Exercise: The records that follow must be repeated verbatim, every one of them.
Content starts
According to SG4, Ca<sub>3</sub>SnF<sub>2</sub> (space group Cmcm) has a computed band-gap energy of 0.98 eV.
At the mBEEF level, PtNiF<sub>2</sub> (space group R-3m) shows a computed band-gap energy of 0.00 eV.
According to BLYP, Ta<sub>2</sub>W<sub>7</sub> (space group P-3m1) has a computed band-gap energy of 0.00 eV.
According to PBEsol+D3(BJ), GaAs5Se6Te3 (space group P3m1) (+3% biaxial strain in the (0001) plane) has a computed band-gap energy of 0.16 eV.
At the DFT (PBEsol) level, Fe<sub>2</sub>AlGe (space group Fmm2) (ferromagnetic order) shows a computed band-gap energy of 0.00 eV.
According to hybrid DFT (HSE06), In<sub>2</sub>B<sub>2</sub>As<sub>3</sub>Bi (space group Fmm2) has a computed band-gap energy of 0.00 eV.
According to rev-vdW-DF2, H<sub>4</sub>GeNCl<sub>3</sub> (space group R3) (remark: doubtful: it relaxed to a cell whose proportions differ from the given one's by over 8%) has a computed band-gap energy of 1.96 eV.
According to evGW0@r²SCAN, Zn<sub>2</sub>CdSnO<sub>4</sub> (space group Imm2) has a computed band-gap energy of 1.84 eV.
Content ends
Answer to the problem:
According to SG4, Ca<sub>3</sub>SnF<sub>2</sub> (space group Cmcm) has a computed band-gap energy of 0.98 eV.
At the mBEEF level, PtNiF<sub>2</sub> (space group R-3m) shows a computed band-gap energy of 0.00 eV.
According to BLYP, Ta<sub>2</sub>W<sub>7</sub> (space group P-3m1) has a computed band-gap energy of 0.00 eV.
According to PBEsol+D3(BJ), GaAs5Se6Te3 (space group P3m1) (+3% biaxial strain in the (0001) plane) has a computed band-gap energy of 0.16 eV.
At the DFT (PBEsol) level, Fe<sub>2</sub>AlGe (space group Fmm2) (ferromagnetic order) shows a computed band-gap energy of 0.00 eV.
According to hybrid DFT (HSE06), In<sub>2</sub>B<sub>2</sub>As<sub>3</sub>Bi (space group Fmm2) has a computed band-gap energy of 0.00 eV.
According to rev-vdW-DF2, H<sub>4</sub>GeNCl<sub>3</sub> (space group R3) (remark: doubtful: it relaxed to a cell whose proportions differ from the given one's by over 8%) has a computed band-gap energy of 1.96 eV.
According to evGW0@r²SCAN, Zn<sub>2</sub>CdSnO<sub>4</sub> (space group Imm2) has a computed band-gap energy of 1.84 eV.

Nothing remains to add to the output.